Below are some records; output exactly the lines from the line with "Within DFT-r2SCAN, GaAuNa<sub>2</sub>F<sub>6</sub>" to the line with "Zr<sub>2</sub>HfSSe<sub>5</sub> (space group", both ends kept, and nothing more.

■ EXTRACTED ENTRIES:
____

Q: What does DFT (r2SCAN) give for N substituting for Si in an off-center position in calcium disilicide (CaSi2) (space group R-3m) (6c silicon site, first neighbor another silicon atom 2.43 Å away) (remark: not checked against measurements; a host atom left its site as it relaxed)?
A: The ΔEf relative to the most stable N site (Ca-rich limit set by E_f = 0 for a native defect) is 1.79 eV, the ΔEf relative to the most stable N site (Si-rich limit set by E_f = 0 for a native defect) is 3.19 eV and the relative formation energy of N (most stable site = 0) at chemical potentials midway between the two limits is 2.49 eV.

Q: What does DFT-PBEsol give for the nitrogen interstitial in dihafnium silicide (Hf2Si) (space group I4/mcm) (remark: not checked against measurements)?
A: The ΔEf relative to the most stable N site (Hf-rich limit set by E_f = 0 for a native defect) is 0.38 eV, the ΔEf relative to the most stable N site (Si-rich limit set by E_f = 0 for a native defect) is 0.00 eV and the relative formation energy of N (most stable site = 0) at chemical potentials midway between the two limits is 0.00 eV.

DFT results

digallium pentatelluride (space group I4/m) (+3.38% shear strain between [001] and [100]) was studied in optB88-vdW (remark: doubtful), where its hole conductivity effective mass (directional harmonic mean) equals 0.467 m_e.
Within DFT-r2SCAN, GaAuNa<sub>2</sub>F<sub>6</sub> (space group C2/m) (-1% biaxial strain in the (100) plane) (remark: doubtful) is found to have a hole conductivity effective mass (directional harmonic mean) of 4.836 m_e.
Zr<sub>2</sub>HfSSe<sub>5</sub> (space group P3m1) was studied in r²SCAN+D3(BJ), where its hole conductivity effective mass (directional harmonic mean) equals 0.290 m_e.
Within GLLB-SC, Ti<sub>2</sub>ZrGeO<sub>8</sub> (space group Cm) (remark: doubtful) is found to have a hole conductivity effective mass (directional harmonic mean) of 5.836 m_e.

____

■ RESULT OF THIS TASK:
Within DFT-r2SCAN, GaAuNa<sub>2</sub>F<sub>6</sub> (space group C2/m) (-1% biaxial strain in the (100) plane) (remark: doubtful) is found to have a hole conductivity effective mass (directional harmonic mean) of 4.836 m_e.
Zr<sub>2</sub>HfSSe<sub>5</sub> (space group P3m1) was studied in r²SCAN+D3(BJ), where its hole conductivity effective mass (directional harmonic mean) equals 0.290 m_e.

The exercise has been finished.